**WHAT TO WORK ON**
Within the records, tally the lines that contain "hybrid" and reply with that number only.

++++++++++++++++++++

Predictions of a model fitted to DFT

Q: What does ML-r2SCAN+rVV10 give for a cubic LaPd3(100)/tetragonal BaNb4O6(001) stack?
A: The contact potential is 1.61 eV.

Task: estimate the ML-r2SCAN+rVV10 result for an orthorhombic ZrSi(001)/NiIr5(10-10) (P6/mmm) stack.
Answer: contact potential -1.66 eV

Q: What does ML-r2SCAN+rVV10 give for a tetragonal CoPt(100)/α-Ti3AlC2(0001) stack?
A: The contact potential is 0.12 eV.

Task: estimate the ML-r2SCAN+rVV10 result for a hexagonal WB2(0001)/trigonal HfTe2(0001) stack, fit 2.
Answer: contact potential 0.07 eV

Q: What does ML-r2SCAN+rVV10 give for Pnma SrRuO3(010) on Pnma TiSi(110)?
A: The contact potential is 0.75 eV.

Q: What does ML-r2SCAN+rVV10 give for a hexagonal TaSi2(10-10)/cubic SrMg(110) stack?
A: The contact potential is 1.13 eV.

Task: estimate the ML-r2SCAN+rVV10 result for a bcc Na(111)/monoclinic MoO2(100) stack.
Answer: contact potential -1.73 eV

Q: What does ML-r2SCAN+rVV10 give for a rock-salt PaN(100)/cubic LaNi2(110) stack?
A: The contact potential is -0.38 eV.

Task: estimate the ML-r2SCAN+rVV10 result for a cubic ScSb(100)/bcc Mo(110) stack.
Answer: contact potential -0.40 eV

Task: estimate the ML-r2SCAN+rVV10 result for a kagome CoSn(0001)/orthorhombic ScGe(010) stack.
Answer: contact potential 1.70 eV

Task: estimate the ML-r2SCAN+rVV10 result for a bcc Ta(110)/trigonal Ni2In3(01-11) stack.
Answer: contact potential 0.70 eV

Q: What does ML-r2SCAN+rVV10 give for a monoclinic TaTe2(20-1)/tetragonal WB(112) stack, fit 2?
A: The contact potential is 0.17 eV.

Output of a DFT surrogate for known or invented materials (not simulated directly)

ML-r2SCAN+rVV10 gives the interface between Cu3Au(111) and sinoite-structured Si2N2O(110) (remark: this method failed a lab check) a work of separation W_sep of 1.55 J/m2. ML-r2SCAN+rVV10 gives the interface between CoAl(110) and B-type pentoxide-structured Nb2O5(111) (remark: this method failed a lab check) a work of separation W_sep of 1.27 J/m2. ML-r2SCAN+rVV10 gives the interface between Co(0001) and α-MoB-structured MoB(110) (remark: this method failed a lab check) a work of separation W_sep of 4.12 J/m2. ML-r2SCAN+rVV10 predicts that the interface between Pd(001) and TaN(10−11) (ε-TaN type) (remark: this method failed a lab check) has a work of separation W_sep of 3.79 J/m2.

GePbS₂ -> ML-estimated work function: 5.2 electron volts
Tl₁.₉₉Te₀.₉S₀.₁ -> ML-estimated work function: 5.0 electron volts
Sm₂Y₆Cu₃As₂O₂₀ -> ML-estimated work function: 5.4 electron volts
La2Ni2Pd2O7 -> ML-estimated work function: 6.0 electron volts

Au5 Sc4 Sm1 [P4/mmm, no. 123], (110) slab by ML-r2SCAN -> work function Φ 3.5 eV
rhombohedral Co<sub>2</sub>Si<sub>10</sub>Sn<sub>3</sub>P<sub>4</sub>O<sub>38</sub> [R3, rhombohedral] by ML-HSE06 -> high-frequency dielectric constant ε<sub>∞</sub> 2.6
Sc2SeS2 [Immm], As on Se's site by ML-r2SCAN with HSE06 band edges (remark: further charges may be stable) -> acceptor ionization energy (0/-1) 0.8 eV
bilayer ZrCl2 by ML-r2SCAN+rVV10 (remark: this method failed a lab check) -> separation energy per unit area 0.25 J/m2
cubic Ir<sub>3</sub>Ga<sub>7</sub> [Im-3m, cubic] by ML-r2SCAN -> electrical resistivity at 300 K 63 μΩ·cm
amorphous Sb64Sc36 oxynitride with 35% N by ML-r2SCAN (remark: a learned potential made the glass) -> form. energy -1.7 eV atom⁻¹
orthorhombic H<sub>17</sub>C<sub>13</sub>N<sub>9</sub>O<sub>10</sub> [Pbca, orthorhombic] by ML-r2SCAN+rVV10 -> average LTC at 300 K excluding isotope scattering, from r2SCAN Boltzmann transport calculations 1.4 W m⁻¹ K⁻¹
amorphous Ag<sub>0.44</sub>Te<sub>0.29</sub>La<sub>0.27</sub> by ML-r2SCAN with HSE06's shift (remark: a learned potential made the glass; this method failed a lab check) -> predicted Tauc band gap 1.8 eV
Estimates from a network trained on simulations for known or invented materials (not calculations):

ML-DFT-r2SCAN run on NaAsSi2O6 (C2/c), absolute temperature 300 K finished: heat capacity weighted anharmonic linewidth percent of frequency = 2.5
ML-DFT-r2SCAN run on Sr2InAg3As4 (P-4m2) finished: resistivity times mean free path = 27 ×10⁻¹⁶ Ω m²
crystal	symmetry	theory	remark	estimated E_gap [eV]
RaHf4(PO4)6	R-3, rhombohedral	ML-r2SCAN meta-GGA	-	5.9
Sr3Au2Sn4	C2/m, monoclinic	ML-r2SCAN meta-GGA	-	0.0
Zn2Co3Ge2Te2O16	C2/m, monoclinic	ML-r²SCAN+U	-	1.8
Y5Al3ClO14	P-1, triclinic	ML-r2SCAN meta-GGA	-	1.0
Ca2LaCu12O9	I4/mmm, tetragonal	ML-r²SCAN0	-	1.2
C14H12ZnN4O2	C2/c, monoclinic	ML-r²SCAN+rVV10	-	3.4
Pt2In6Sn	P-1, triclinic	ML-r2SCAN meta-GGA	-	0.0
Tb10PaSi3C6	Pm-3m	ML-r2SCAN meta-GGA	4f levels left out	0.0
Estimates, from a fitted model

# ML-estimated elastic constant C11 [gigapascals]; ML-estimated volume per atom [Å³]; ML-estimated thermal conductivity k [W/(m K)]; ML-estimated Debye temperature [kelvin]; ML-estimated energy of formation [eV/atom]
ordered Al0.8In0.2As: 110 23.6 12 350 -0.53
MnSiCu2: 150 12.33 27 340 -0.13
NiBrF: 110 17.64 4.4 240 -1.42
Al3Ti2Sn2: 180 18.13 16 400 -0.38
MnGeCS5: 45 23.1 2.1 230 -0.38
Ba2TiBrF7: 70 17.70 1.3 240 -3.75
rhombohedral TlHF2 (No. 166): 30 15.82 0.79 140 -1.70
ScI3: 31 38.3 1.2 130 -1.40
La0.33Ce0.67Sn3: 80 26.6 18 210 -0.61
Zr6TaC6: 450 13.41 25 620 -1.04
Nb0.4099Ta0.0041Mo0.588Co1.998: 350 12.48 16 450 -0.11
NdZrAlPt: 150 21.5 7.5 240 -0.89
Nb0.32Mo0.68: 350 16.55 67 370 -0.04
Ir2MnSn: 250 15.33 28 250 -0.34
Nb2PdPt2RhAu2: 300 15.52 22 240 -0.39
ZrCu2: 180 15.29 22 310 -0.17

trigonal Bi2TiBaAs2O11 (P3m1)
functional: ML-HSE06 with spin-orbit coupling
estimated E_g: 3.75 eV

rhombohedral ScCaAsTe (R3m)
functional: ML-DFT-HSE06
estimated E_g: 0.46 eV

triclinic TaKH2Cl8 (P-1)
functional: ML-DFT-HSE06
estimated E_g: 3.99 eV

Pt20RhRu11O48 (Pm)
functional: ML-DFT-HSE06
estimated E_g: 0.25 eV

trigonal Be2PoTe (P3m1)
functional: ML-DFT-HSE06
estimated E_g: 2.23 eV

rhombohedral NH7F4 (R3c)
functional: ML-DD-r2SCANH
estimated E_g: 11.26 eV

monoclinic TiCu2SrO4 (P2/c)
functional: ML-GW (G0W0 from r2SCAN)
estimated E_g: 2.30 eV

Zn2Si9H6N9Cl13 (I-4)
functional: ML-DFT-HSE06
estimated E_g: 5.32 eV

cubic RhTmSn2O6 (Fm-3m)
functional: ML-DFT-HSE06
remark: 4f levels left out
estimated E_g: 2.01 eV

tetragonal Pd6TiLa (P4/mmm)
functional: ML-DFT-HSE06
estimated E_g: 0.00 eV

orthorhombic NbAu3I2As2 (Cmm2)
functional: ML-DFT-HSE06
estimated E_g: 1.31 eV

monoclinic La3DyS6 (P21/m)
functional: ML-GW (G0W0 from r2SCAN)
remark: 4f levels left out
estimated E_g: 2.29 eV

rhombohedral Nb2Tl3Se4 (R-3m)
functional: ML-DFT-HSE06
estimated E_g: 0.00 eV

orthorhombic HfScOF5 (Pmc21)
functional: ML-DD-r2SCANH with spin-orbit coupling
estimated E_g: 9.63 eV

monoclinic Re4Sr2Si3BAs6C16 (P21/m)
functional: ML-DFT-HSE06
estimated E_g: 0.00 eV

monoclinic HgCdS2HCl (P21/m)
functional: ML-HSE06+D3
estimated E_g: 2.44 eV

tetragonal AlSr2LiS4 (I-4)
functional: ML-evGW0
estimated E_g: 5.20 eV

hexagonal Co2Be3Ba3S6N6 (P63/m)
functional: ML-DFT-HSE06
estimated E_g: 1.91 eV

rhombohedral Al3TlK2F12 (R-3m)
functional: ML-DFT-HSE06
estimated E_g: 6.90 eV

triclinic C18H16N2 (P-1)
functional: an ML model of an optimally tuned hybrid with spin-orbit coupling
estimated E_g: 4.35 eV

orthorhombic BaLi2Ge (Pmmn)
functional: ML-DFT-HSE06
estimated E_g: 0.00 eV

monoclinic TaCo2Te3 (P21/m)
functional: ML-DFT-HSE06
estimated E_g: 0.00 eV

AlTlSiO5 (P3m1)
functional: ML-DFT-HSE06
estimated E_g: 2.89 eV

Ti3O5F (P21)
functional: ML-DFT-HSE06
estimated E_g: 1.31 eV

orthorhombic TiAlTlO4 (Pna21)
functional: ML-DFT-HSE06
estimated E_g: 4.91 eV

rhombohedral Ga2Ca3As2S2 (R-3m)
functional: ML-DFT-HSE06
estimated E_g: 1.23 eV

monoclinic NbYBa2O6 (C2/m)
functional: ML-DFT-HSE06
estimated E_g: 4.56 eV

Nb2KrF12 (C2/m)
functional: ML-DFT-HSE06
estimated E_g: 5.55 eV

triclinic GaTlSc2Ba2O7 (P-1)
functional: ML-HSEsol
estimated E_g: 4.10 eV

Cs2PbZn2Se4 (P-1)
functional: ML-DFT-HSE06
estimated E_g: 2.58 eV

tetragonal Al4SbAsP2 (I-4)
functional: ML-DFT-HSE06
estimated E_g: 1.68 eV

La6Sn2P (P21/c)
functional: ML-DFT-HSE06
estimated E_g: 0.00 eV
rhombohedral GeTe (11-20) covered by WN (10-12) by ML-r2SCAN+rVV10 with HSE06 band edges (remark: this method failed a lab check) -> n-type SBH 0.51 eV
Pnnm CuSe2(101) on C2/c ZnSiO3(110), fit 2 by ML-r2SCAN+rVV10 with HSE06 band edges (remark: this method failed a lab check) -> n-type SBH 2.24 eV
R-3m Sb(0001) on P63/mmc InGaO3(0001) by ML-r2SCAN+rVV10 with HSE06 band edges (remark: this method failed a lab check) -> n-type SBH -0.10 eV
cubic GeTe (100) covered by Pd (110) by ML-r2SCAN+rVV10 with HSE06 band edges (remark: this method failed a lab check) -> n-type SBH 0.43 eV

Approximate values from a learned model for known or invented materials (not first-principles results).

When the (001) face of ThMo3B2C2 in Amm2, #38 is calculated with ML-DFT (r2SCAN), the energy of oxygen adsorption with the regularized-restored SCAN (r²SCAN) functional is -2.00 eV.

When the (001) face of Ge4CS6 in P212121, #19 is calculated with ML-r2SCAN+rVV10, the E_vac − E_VBM is 6.02 eV.

We ran ML-hybrid DFT (HSE06) on Cl on O's site in Zn2SiO4 in Pnma (remark: further charges may be stable) and found that its charge-state transition level (0/1-) referenced to the VBM is 4.70 eV.

We ran ML-DFT (r2SCAN) on Ca2HfTi2C2O3 in R-3m, #166 and found that its B_0 is 181 GPa.

When Ba12LiCd2In6Ga3 in I4/mcm, #140 is calculated with ML-DFT (r2SCAN), the B_0 is 22.4 GPa.

We ran ML-r2SCAN+D3 on a-Te-Ge (12 at.% Ge, balance Te) (remark: a learned potential made the glass) and found that its formation energy per atom (ΔE_f) is 0.10 eV/atom.

We ran ML-DFT (r2SCAN) on AlSiO2N in Cc, #9 and found that its electronic dielectric constant is 2.93.

When amorphous As36Ge12Se38Te14 is calculated with an ML model of a learned potential, the mass density is 4.46 g/cm³.

We ran ML-DFT (r2SCAN) on CaY3CuAu3Si4 in P-6m2, #187 and found that its estimated VBM–CBM gap is 0.00 eV.

When Sr4Mg3In in R-3m, #166 is calculated with ML-DFT (r2SCAN), the ρ(300 K) is 31.7 uOhm cm.

When the (010) face of MnFeAlB2 in Amm2, #38 is calculated with ML-DFT (r2SCAN), the electron work function is 4.16 eV.

When the (010) surface of SrAl2O4 in Pnma (from the bulk band edges) is calculated with ML-DFT (r2SCAN), the E_vac − E_VBM is 5.50 eV.

When BiInSeO6 in P312 is calculated with ML-r2SCAN+rVV10, the estimated VBM–CBM gap is 2.00 eV.

We ran ML-r2SCAN+rVV10 on the (013) face of CuCrHfSe4 in Imma, #74 and found that its E_vac − E_VBM is 5.25 eV.

We ran ML-DFT (r2SCAN) on the (11-23) surface of BeAl10ZnCo16 in R-3m and found that its surface energy per unit area is 2.47 J m-2.

When the ScB2/diamond(110) interface is calculated with ML-r2SCAN with HSE06 band edges (remark: this method failed a lab check), the electron Schottky barrier is 4.27 eV.

When N on Se's site in Ag7PSe6 in P213 is calculated with ML-r2SCAN with HSE06 band edges (remark: further charges may be stable), the charge-state transition level (0/1-) referenced to the VBM is 0.14 eV.

We ran ML-r2SCAN+rVV10 on a-Se-Ge-As (30 at.% Ge and 14 at.% As, balance Se) (remark: a learned potential made the glass) and found that its formation energy per atom (E_form) is -0.14 eV/atom.

We ran ML-r2SCAN+rVV10 with HSE06 band edges on Pd(110)/PdSe2 monolayer (remark: this method failed a lab check) and found that its electron Schottky barrier is 1.05 eV.

We ran ML-r2SCAN+rVV10 on the Mo(110)–MgTiO3(10−14) (ilmenite structure) interface (remark: this method failed a lab check) and found that its W_sep is 1.70 J m-2.

We ran ML-DFT (r2SCAN) on Cd5La6O14 in Cmc21, #36 and found that its estimated VBM–CBM gap is 1.98 eV.

When C26H36N2O2 in P-1, #2 is calculated with ML-hybrid DFT (HSE06), the electronic dielectric constant is 2.72.

We ran ML-r2SCAN with HSE06 band edges on a N interstitial defect in low-temperature Ru2Ge3 (in the growth regime where the defect forms most readily) (remark: further charges may be stable) and found that its defect formation enthalpy with the Fermi energy at midgap is 3.91 eV.

We ran ML-r2SCAN+rVV10 on the FeSnTe4 bilayer (remark: this method failed a lab check) and found that its work of separation W_sep is 0.376 J m-2.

++++++++++++++++++++

**ANSWER FOR THE TASK**
3